▶ Your goal: In the records below, take the line containing "O -0.895 5.52 14.621" and every line following it, and write them out exactly.

(Collected data)

*-*-*

6 cells of NaTmS2(10-14) on 2 of La2O3(110), with [1-210] along [001]; the film is strained by +0.9% and −3.0% in the plane and +0.8% along its normal. The learned potential PET-MAD placed the film on the substrate, for up to three pairs of terminations. DFT then relaxed up to 6 Å on each side of the interface, with the rest of the substrate held and the rest of the film rigid, and the same atoms of each slab alone.

The interface (80 La, 42 Na, 120 O, 84 S and 42 Tm atoms), relaxed in r2SCAN+rVV10:
368
Lattice="6.5441 9.2548 0 -13.0883 9.2548 0 0 0 51.2" pbc="T T F"
La 1.867 5.608 6.669
O -7.515 10.188 6.72
O 2.301 10.188 6.72
La -1.405 14.863 6.669
O -3.95 8.563 6.765
O 5.866 8.563 6.765
O -5.606 5.542 6.852
La -1.835 7.83 6.876
La -8.379 12.456 6.909
La 1.437 12.456 6.909
O -8.879 14.797 6.852
La -5.107 17.085 6.876
O -0.43 5.976 6.96
O -3.702 15.231 6.96
O 2.182 3.456 7.072
La -5.23 10.528 7.071
La 4.586 10.528 7.071
O -1.09 12.711 7.072
O -2.876 3.511 7.167
O -6.148 12.766 7.167
O -10.645 9.176 8.385
O -0.828 9.176 8.385
O -7.581 6.875 8.549
O 2.235 6.875 8.549
La -5.065 7.072 8.467
La 4.751 7.072 8.467
O -0.577 2.401 8.694
La -1.573 4.601 8.69
La -8.212 9.248 8.741
La 1.604 9.248 8.741
O -3.849 11.656 8.694
La -4.845 13.856 8.69
O -2.661 6.83 8.79
O -5.933 16.084 8.79
O -5.814 9.372 9.037
O 4.002 9.372 9.037
La -11.321 11.447 9.002
La -1.505 11.446 9.002
O -8.82 11.604 9.022
O 0.996 11.604 9.022
O -2.71 3.474 10.613
O -5.479 5.976 10.602
La -1.453 7.955 10.581
O -5.982 12.729 10.613
O -8.751 15.23 10.602
La -4.725 17.21 10.581
O -0.543 5.659 10.723
O -3.815 14.914 10.723
La -1.475 1.429 10.778
La -7.994 6.041 10.779
La 1.822 6.041 10.779
La -4.747 10.683 10.778
O 2.224 3.686 10.851
O -8.95 8.359 10.915
O 0.866 8.359 10.915
O -12.203 10.138 10.93
O -2.386 10.138 10.93
O -1.048 12.94 10.851
La -5.077 3.617 10.988
La -8.349 12.872 10.988
La -1.823 4.759 12.532
O -2.488 7.166 12.549
O -5.649 9.246 12.46
O 4.167 9.246 12.46
La -5.095 14.014 12.532
O -5.76 16.421 12.549
O -9.032 11.274 12.67
O 0.784 11.274 12.67
La 1.636 2.314 12.76
O -0.784 2.609 12.849
La -4.908 6.941 12.76
La 4.908 6.941 12.76
La -1.636 11.569 12.76
O -4.056 11.863 12.849
O -7.328 6.716 12.97
O 2.488 6.716 12.97
La -7.994 9.123 12.988
La 1.822 9.123 12.988
O -4.167 4.636 13.06
O -7.439 13.891 13.06
La -1.45 1.025 14.535
La -4.722 10.28 14.535
O 2.377 3.726 14.606
O -0.895 5.52 14.621
O -0.895 12.981 14.606
O -4.167 14.775 14.621
O -12.047 10.208 14.696
O -2.231 10.208 14.696
La -1.822 7.834 14.764
O -9.265 8.241 14.832
O 0.551 8.241 14.832
La -8.367 12.462 14.764
La 1.45 12.462 14.764
La -5.095 17.089 14.764
O -4.313 7.937 14.906
O 5.503 7.937 14.906
O -7.095 10.424 14.921
O 2.721 10.424 14.921
La -8.367 5.916 14.992
La 1.45 5.916 14.992
La 1.45 2.446 16.539
O -4.056 4.558 16.467
La -1.822 11.7 16.539
O -7.328 13.812 16.467
O -1.041 2.271 16.557
O -4.313 11.525 16.557
O -7.095 7.071 16.678
O 2.721 7.071 16.678
La -1.636 4.627 16.767
La -8.18 9.255 16.767
La 1.636 9.255 16.767
La -4.908 13.882 16.767
O -9.265 11.438 16.857
O 0.551 11.438 16.857
La -4.722 6.809 16.996
O -2.231 6.984 16.978
La -7.994 16.064 16.996
O -5.503 16.239 16.978
O 0.784 4.697 17.067
O -2.488 13.952 17.067
La -4.722 3.339 18.543
La -7.994 12.594 18.543
O -9.265 8.085 18.613
O 0.551 8.085 18.613
O -12.047 10.572 18.628
O -2.231 10.572 18.628
O -7.095 10.269 18.703
O 2.721 10.269 18.703
La -1.45 1.42 18.771
La -7.994 6.048 18.771
La 1.822 6.048 18.771
O -4.314 8.302 18.839
O 5.503 8.302 18.839
La -4.722 10.675 18.771
O -2.377 3.735 18.914
O -5.649 5.528 18.928
O -5.649 12.99 18.914
O -8.921 14.783 18.928
La -11.639 8.23 18.999
La -1.822 8.23 18.999
O -2.435 13.848 20.445
O 0.911 4.628 20.458
O 0.746 11.773 20.517
La -8.339 9.433 20.569
La 1.422 9.394 20.553
O -8.988 11.829 20.62
La 1.669 2.365 20.736
O -2.482 6.668 20.709
O -5.727 15.908 20.694
La -4.886 6.977 20.776
O 2.518 7.256 20.84
La -1.66 11.533 20.775
La -8.181 16.152 20.778
La -1.429 4.537 20.943
O -7.339 7.279 20.855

*-*-*

▶ Result of the exercise:
O -0.895 5.52 14.621
O -0.895 12.981 14.606
O -4.167 14.775 14.621
O -12.047 10.208 14.696
O -2.231 10.208 14.696
La -1.822 7.834 14.764
O -9.265 8.241 14.832
O 0.551 8.241 14.832
La -8.367 12.462 14.764
La 1.45 12.462 14.764
La -5.095 17.089 14.764
O -4.313 7.937 14.906
O 5.503 7.937 14.906
O -7.095 10.424 14.921
O 2.721 10.424 14.921
La -8.367 5.916 14.992
La 1.45 5.916 14.992
La 1.45 2.446 16.539
O -4.056 4.558 16.467
La -1.822 11.7 16.539
O -7.328 13.812 16.467
O -1.041 2.271 16.557
O -4.313 11.525 16.557
O -7.095 7.071 16.678
O 2.721 7.071 16.678
La -1.636 4.627 16.767
La -8.18 9.255 16.767
La 1.636 9.255 16.767
La -4.908 13.882 16.767
O -9.265 11.438 16.857
O 0.551 11.438 16.857
La -4.722 6.809 16.996
O -2.231 6.984 16.978
La -7.994 16.064 16.996
O -5.503 16.239 16.978
O 0.784 4.697 17.067
O -2.488 13.952 17.067
La -4.722 3.339 18.543
La -7.994 12.594 18.543
O -9.265 8.085 18.613
O 0.551 8.085 18.613
O -12.047 10.572 18.628
O -2.231 10.572 18.628
O -7.095 10.269 18.703
O 2.721 10.269 18.703
La -1.45 1.42 18.771
La -7.994 6.048 18.771
La 1.822 6.048 18.771
O -4.314 8.302 18.839
O 5.503 8.302 18.839
La -4.722 10.675 18.771
O -2.377 3.735 18.914
O -5.649 5.528 18.928
O -5.649 12.99 18.914
O -8.921 14.783 18.928
La -11.639 8.23 18.999
La -1.822 8.23 18.999
O -2.435 13.848 20.445
O 0.911 4.628 20.458
O 0.746 11.773 20.517
La -8.339 9.433 20.569
La 1.422 9.394 20.553
O -8.988 11.829 20.62
La 1.669 2.365 20.736
O -2.482 6.668 20.709
O -5.727 15.908 20.694
La -4.886 6.977 20.776
O 2.518 7.256 20.84
La -1.66 11.533 20.775
La -8.181 16.152 20.778
La -1.429 4.537 20.943
O -7.339 7.279 20.855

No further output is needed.